Look below for the line holding "A: The formation energy is -1.49 eV/atom." and the line holding "First-principles data". Transcribe exactly those lines and all lines between them, nothing more.

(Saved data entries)
§

Simulation summary

According to HSE06, the (110) surface of SnPdAuAg (F4̄3m, no. 216) (9.2 Å film) has a work function Φ of 4.44 eV.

Calculated properties

Formula	Case	Theory	Remark	Segregation energy from a substitutional site in bulk Ir (negative if bound) [eV]
F solute atom at the [001] symmetric tilt Σ5 (210) grain boundary in face-centred cubic Ir	solute at the most compressed Ir site of the GB, 1 atom per 0.83 nm²	DFT-r2SCAN	this method missed its lab check	-0.51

Q: What does r²SCAN give for Ca2La2Rh3 [R-3m, rhombohedral]?
A: The formation energy is -0.55 eV/atom.

Q: What does r2SCAN+rVV10 give for NaAg2NpCl8 [P-1, triclinic]?
A: The formation energy is -1.49 eV/atom.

First-principles data

ωB97X-D3(BJ) predicts that gaseous SnCl3(NC4H8)⁺ (doublet, cation of: trichloro(pyrrolidino)tin) (remark: the ion is at best metastable) has a Hirshfeld charge on the Sn atom of 0.66 e, a Hirshfeld charge on each Cl atom of -0.07 e, a Hirshfeld charge on the pyrrolidino ligand of 0.55 e, a Hirshfeld spin population on the Sn atom of 0.03, a Hirshfeld spin population on each Cl atom of 0.00 and a Hirshfeld spin population on the pyrrolidino ligand of 0.97.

§

Completed task:
A: The formation energy is -1.49 eV/atom.

First-principles data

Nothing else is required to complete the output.